* [ASSIGNED TASK] Scan the entries for lines containing the string "rhombohedral". Reply with how many there are, and nothing else.

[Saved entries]
=== Begin Enclosure ===

Estimated by a model fitted to DFT

estimated HSE06 gives hafnium hopping via vacancies in BeO [P63mc] (wurtzite, on Be's site, paired with a vacancy of Be, charge -2) a migration barrier of 2.62 eV.
estimated r2SCAN predicts that Be migration by the interstitial mechanism in LiTaO3 [R3c] (rhombohedral, charge +2) has a long-range migration barrier of 1 eV.
ML-estimated r²SCAN predicts that vacancy-mediated vanadium diffusion on the Cu sublattice in fcc copper has a migration barrier of 0.8 eV.
ML-estimated r2SCAN predicts that Au_int, q = -1 in Si (diamond-cubic) has a hopping barrier for long-range diffusion of 0.5 eV.
surrogate HSE06 gives Bi on interstitial sites [+1] in Si2N2O [Cmc21] (orthorhombic) a migration energy of 0.91 eV.
estimated HSE06 predicts that Mo(i)(+4) in LaAlO3 (rhombohedral) has a migration barrier of 2.82 eV.
ML-predicted r2SCAN predicts that W atom at an interstitial site, q = +3 in polar orthorhombic HfO2 has a migration barrier of 2.97 eV.
surrogate r2SCAN gives Re on interstitial sites in charge state +1 in GaAs [F-43m] (zinc-blende) a migration barrier of 1.15 eV.
estimated r2SCAN gives Fe on Ta moving with a neighbouring V_Ta in Ta (bcc) a migration energy of 1.3 eV.
ML-estimated r2SCAN predicts that F interstitial with charge +1 in zinc-blende ZnS has a migration barrier of 1.26 eV.
ML-predicted r2SCAN predicts that Ru substituting Nb and migrating via a Nb vacancy in Nb (bcc) has a migration barrier of 1.48 eV.
ML-r2SCAN predicts that Br interstitial carrying total charge +1 in BAs (zinc-blende) has a migration enthalpy of 1.99 eV.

=== End Enclosure ===

* [OUTPUT FOR THIS EXERCISE] 2